__WORK TO BE COMPLETED__
Begin at the top of the following data. Copy each line exactly until you have copied the line containing "Cu 0 5.985 9.641".

[Saved entries]
++++++++
Relaxed surfaces of CuAgPd2 (P4/mmm)

Miller indices refer to the conventional cell with roughly a = 2.9 Å, c = 7.3 Å. A slab's termination, or an adsorbate's site, needn't be the most stable one. Unless it was free, the lattice is the bulk crystal's, which may come from another functional.

A (102) slab (4 Ag, 4 Cu and 8 Pd atoms), relaxed in RPBE:
16
Lattice="2.8753 0 0 0 9.4949 0 0 0 21.4839" pbc="T T F"
Pd 1.438 0.415 7.245
Ag 0 2.975 7.225
Cu 0 7.686 7.403
Pd 1.438 5.48 7.46
Pd 1.438 8.222 9.545
Ag 0 1.24 9.566
Cu 0 5.985 9.641
Pd 1.438 3.74 9.665
Cu 0 4.298 11.843
Pd 1.438 6.543 11.819
Pd 1.438 2.06 11.939
Ag 0 9.043 11.918
Pd 1.438 4.802 14.023
Cu 0 2.596 14.081
Pd 1.438 0.373 14.239
Ag 0 7.308 14.259

A (102) slab with O added as an adsorbate (8 Ag, 8 Cu, 1 O and 16 Pd atoms), relaxed in RPBE with the first 16 atoms held:
33
Lattice="5.7505 0 0 0 9.4949 0 0 0 21.4839" pbc="T T F"
Pd 1.438 0.415 5.995
Pd 4.313 0.415 5.995
Ag 0 2.975 5.975
Ag 2.875 2.975 5.975
Pd 1.438 5.48 6.21
Pd 4.313 5.48 6.21
Cu 0 7.686 6.153
Cu 2.875 7.686 6.153
Ag 0 1.24 8.316
Ag 2.875 1.24 8.316
Pd 1.438 8.222 8.295
Pd 4.313 8.222 8.295
Pd 1.438 3.74 8.415
Pd 4.313 3.74 8.415
Cu 0 5.985 8.391
Cu 2.875 5.985 8.391
Cu 0 4.313 10.589
Cu 2.875 4.31 10.579
Pd 1.439 6.56 10.556
Pd 4.312 6.56 10.556
Pd 1.428 2.074 10.698
Pd 4.323 2.074 10.698
Ag 0 9.056 10.674
Ag 2.875 9.062 10.68
Pd 1.446 4.846 12.748
Pd 4.305 4.846 12.748
Cu 2.875 2.645 12.8
Cu 0 2.685 12.926
Ag 0 7.303 12.991
Ag 2.875 7.328 12.984
Pd 1.503 0.37 13.052
Pd 4.248 0.37 13.052
O 0 1.212 14.11

A (102) slab with O added as an adsorbate (8 Ag, 8 Cu, 1 O and 16 Pd atoms), relaxed in RPBE with the first 16 atoms held:
33
Lattice="5.7505 0 0 0 9.4949 0 0 0 21.4839" pbc="T T F"
Pd 1.438 0.415 5.995
Pd 4.313 0.415 5.995
Ag 0 2.975 5.975
Ag 2.875 2.975 5.975
Pd 1.438 5.48 6.21
Pd 4.313 5.48 6.21
Cu 0 7.686 6.153
Cu 2.875 7.686 6.153
Ag 0 1.24 8.316
Ag 2.875 1.24 8.316
Pd 1.438 8.222 8.295
Pd 4.313 8.222 8.295
Pd 1.438 3.74 8.415
Pd 4.313 3.74 8.415
Cu 0 5.985 8.391
Cu 2.875 5.985 8.391
Cu 0.014 4.314 10.563
Cu 2.861 4.314 10.563
Pd 4.313 6.549 10.556
Pd 1.438 6.558 10.574
Ag 2.881 9.052 10.648
Ag 5.744 9.052 10.648
Pd 1.438 2.058 10.708
Pd 4.313 2.105 10.784
Pd 1.438 4.848 12.748
Pd 4.313 4.787 12.715
Pd 1.438 0.269 12.97
Pd 4.313 0.296 12.972
Cu 2.909 2.517 12.979
Cu 5.717 2.517 12.979
Ag 2.883 7.286 12.988
Ag 5.743 7.286 12.988
O 1.438 3.207 13.96

A (102) slab with O added as an adsorbate (8 Ag, 8 Cu, 1 O and 16 Pd atoms), relaxed in RPBE with the first 16 atoms held:
33
Lattice="5.7505 0 0 0 9.4949 0 0 0 21.4839" pbc="T T F"
Pd 1.438 0.415 5.995
Pd 4.313 0.415 5.995
Ag 0 2.975 5.975
Ag 2.875 2.975 5.975
Pd 1.438 5.48 6.21
Pd 4.313 5.48 6.21
Cu 0 7.686 6.153
Cu 2.875 7.686 6.153
Ag 0 1.24 8.316
Ag 2.875 1.24 8.316
Pd 1.438 8.222 8.295
Pd 4.313 8.222 8.295
Pd 1.438 3.74 8.415
Pd 4.313 3.74 8.415
Cu 0 5.985 8.391
Cu 2.875 5.985 8.391
Cu 0 4.314 10.573
Cu 2.875 4.302 10.603
Pd 1.443 6.533 10.576
Pd 4.307 6.533 10.576
Ag 0 9.04 10.644
Ag 2.875 9.05 10.647
Pd 1.42 2.069 10.708
Pd 4.331 2.069 10.708
Cu 2.875 2.568 12.815
Pd 1.483 4.827 12.818
Pd 4.268 4.827 12.818
Pd 1.445 0.344 12.966
Pd 4.305 0.344 12.966
Cu 0 2.519 12.982
Ag 0 7.349 12.989
Ag 2.875 7.325 12.987
O 0 4.106 14.008

A (102) slab with OH added as an adsorbate (8 Ag, 8 Cu, 1 H, 1 O and 16 Pd atoms), relaxed in RPBE with the first 16 atoms held:
34
Lattice="5.7505 0 0 0 9.4949 0 0 0 21.4839" pbc="T T F"
Pd 1.438 0.415 5.995
Pd 4.313 0.415 5.995
Ag 0 2.975 5.975
Ag 2.875 2.975 5.975
Pd 1.438 5.48 6.21
Pd 4.313 5.48 6.21
Cu 0 7.686 6.153
Cu 2.875 7.686 6.153
Ag 0 1.24 8.316
Ag 2.875 1.24 8.316
Pd 1.438 8.222 8.295
Pd 4.313 8.222 8.295
Pd 1.438 3.74 8.415
Pd 4.313 3.74 8.415
Cu 0 5.985 8.391
Cu 2.875 5.985 8.391
Cu 0.007 4.318 10.559
Cu 2.869 4.318 10.559
Pd 1.438 6.557 10.571
Pd 4.313 6.563 10.552
Ag 2.877 9.061 10.647
Ag 5.749 9.061 10.647
Pd 1.438 2.083 10.737
Pd 4.313 2.103 10.771
Pd 4.313 4.822 12.712
Pd 1.438 4.861 12.722
Pd 1.438 0.29 12.959
Pd 4.313 0.283 12.98
Cu 2.97 2.542 12.966
Cu 5.656 2.542 12.966
Ag 2.881 7.299 12.999
Ag 5.745 7.299 12.999
O 1.438 3.087 14.181
H 1.438 3.221 15.142

A (102) slab with OH added as an adsorbate (8 Ag, 8 Cu, 1 H, 1 O and 16 Pd atoms), relaxed in RPBE with the first 16 atoms held:
34
Lattice="5.7505 0 0 0 9.4949 0 0 0 21.4839" pbc="T T F"
Pd 1.438 0.415 5.995
Pd 4.313 0.415 5.995
Ag 0 2.975 5.975
Ag 2.875 2.975 5.975
Pd 1.438 5.48 6.21
Pd 4.313 5.48 6.21
Cu 0 7.686 6.153
Cu 2.875 7.686 6.153
Ag 0 1.24 8.316
Ag 2.875 1.24 8.316
Pd 1.438 8.222 8.295
Pd 4.313 8.222 8.295
Pd 1.438 3.74 8.415
Pd 4.313 3.74 8.415
Cu 0 5.985 8.391
Cu 2.875 5.985 8.391
Cu 2.893 4.318 10.583
Cu 5.747 4.329 10.584
Pd 4.305 6.544 10.588
Pd 1.442 6.568 10.552
Pd 1.405 2.087 10.707
Pd 4.329 2.085 10.712
Ag 2.878 9.07 10.654
Ag 5.749 9.055 10.651
Pd 1.495 4.886 12.728
Cu 2.834 2.615 12.784
Pd 4.349 4.855 12.802
Pd 1.459 0.365 12.973
Pd 4.32 0.394 12.971
Cu 0.096 2.611 12.963
Ag 0.025 7.36 13
Ag 2.901 7.353 13.001
O 5.12 3.622 14.485
H 4.433 3.113 14.952

A (102) slab with OH added as an adsorbate (8 Ag, 8 Cu, 1 H, 1 O and 16 Pd atoms), relaxed in RPBE with the first 16 atoms held:
34
Lattice="5.7505 0 0 0 9.4949 0 0 0 21.4839" pbc="T T F"
Pd 1.438 0.415 5.995
Pd 4.313 0.415 5.995
Ag 0 2.975 5.975
Ag 2.875 2.975 5.975
Pd 1.438 5.48 6.21
Pd 4.313 5.48 6.21
Cu 0 7.686 6.153
Cu 2.875 7.686 6.153
Ag 0 1.24 8.316
Ag 2.875 1.24 8.316
Pd 1.438 8.222 8.295
Pd 4.313 8.222 8.295
Pd 1.438 3.74 8.415
Pd 4.313 3.74 8.415
Cu 0 5.985 8.391
Cu 2.875 5.985 8.391
Cu 0 4.333 10.572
++++++++
__ANSWER TO THE EXERCISE__
Relaxed surfaces of CuAgPd2 (P4/mmm)

Miller indices refer to the conventional cell with roughly a = 2.9 Å, c = 7.3 Å. A slab's termination, or an adsorbate's site, needn't be the most stable one. Unless it was free, the lattice is the bulk crystal's, which may come from another functional.

A (102) slab (4 Ag, 4 Cu and 8 Pd atoms), relaxed in RPBE:
16
Lattice="2.8753 0 0 0 9.4949 0 0 0 21.4839" pbc="T T F"
Pd 1.438 0.415 7.245
Ag 0 2.975 7.225
Cu 0 7.686 7.403
Pd 1.438 5.48 7.46
Pd 1.438 8.222 9.545
Ag 0 1.24 9.566
Cu 0 5.985 9.641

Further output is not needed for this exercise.